Problem description — If a line of the data below contains the string "group", copy it into your answer.

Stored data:
Values estimated by a neural network for known or invented materials.

## SrPdSe (space group I4/mmm)
ML-r2SCAN meta-GGA results
electronic part of the relative permittivity at the r²SCAN level: 9.5

## CaHf2SnS6 (space group Pmn21)
ML-HSEsol results
optical permittivity ε_opt: 7.90

## CsTaN₂ (space group Fd3̄m)
ML-r2SCAN meta-GGA results
electronic part of the relative permittivity at the r²SCAN level: 5.81

## rubidium auride oxide (space group Pnma)
ML-r2SCAN meta-GGA results
optical permittivity ε_opt: 4.05

## OAl3N4 (space group Cm)
ML-r2SCAN meta-GGA results
optical permittivity ε_opt: 4.25

## Ag₂Nb₄O₁₁ (space group C2/m)
ML-HSE06 hybrid DFT results
optical permittivity ε_opt: 5.24

## B₂SiO₄F₂ (space group Pnma)
ML-r2SCAN meta-GGA results
optical permittivity ε_opt: 2.19

## TlLiTe (space group Pnma)
ML-r2SCAN meta-GGA results
optical permittivity ε_opt: 9.5

## Ge₃(AsO₄)F₃ (space group R3)
ML-HSE06 hybrid DFT results
optical permittivity ε_opt: 2.79

## Si₅TeAu₂Se₁₀ (space group I4/m)
ML-r2SCAN meta-GGA results
electronic part of the relative permittivity at the r²SCAN level: 5.84

## La₃Nb₃CdO₁₃ (space group F4̄3m)
ML-r2SCAN meta-GGA results
optical permittivity ε_opt: 4.84

## LaCoSO₆ (space group P3̄1c)
ML-r2SCAN+U and HSE06 results
optical permittivity ε_opt: 3.98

Task result —
## SrPdSe (space group I4/mmm)
## CaHf2SnS6 (space group Pmn21)
## CsTaN₂ (space group Fd3̄m)
## rubidium auride oxide (space group Pnma)
## OAl3N4 (space group Cm)
## Ag₂Nb₄O₁₁ (space group C2/m)
## B₂SiO₄F₂ (space group Pnma)
## TlLiTe (space group Pnma)
## Ge₃(AsO₄)F₃ (space group R3)
## Si₅TeAu₂Se₁₀ (space group I4/m)
## La₃Nb₃CdO₁₃ (space group F4̄3m)
## LaCoSO₆ (space group P3̄1c)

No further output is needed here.